◆ **Work order**
Write out exactly the lines running from the line that includes "Task: estimate the" to the end of the data, both ends included, and nothing besides.
Start of Records supplied
Approximate values from a learned model for materials that may not exist (not simulated directly)

Task: estimate the ML-r²SCAN result for TiCr2Si4 in P3.
Answer: theoretical density 4.80 g/cc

Predictions of a model fitted to DFT (not calculations):

| crystal | space group | case | functional | remark | trap level Et − Ev (0/-) [eV] |
|---|---|---|---|---|---|
| In4Al3N7 (indium aluminum nitride) | P3 | indium antisite on the nitrogen site | ML-HSE06 | further charges may be stable | 2.39 |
End of Records supplied
◆ **The answer**
Task: estimate the ML-r²SCAN result for TiCr2Si4 in P3.
Answer: theoretical density 4.80 g/cc

Predictions of a model fitted to DFT (not calculations):

| crystal | space group | case | functional | remark | trap level Et − Ev (0/-) [eV] |
|---|---|---|---|---|---|
| In4Al3N7 (indium aluminum nitride) | P3 | indium antisite on the nitrogen site | ML-HSE06 | further charges may be stable | 2.39 |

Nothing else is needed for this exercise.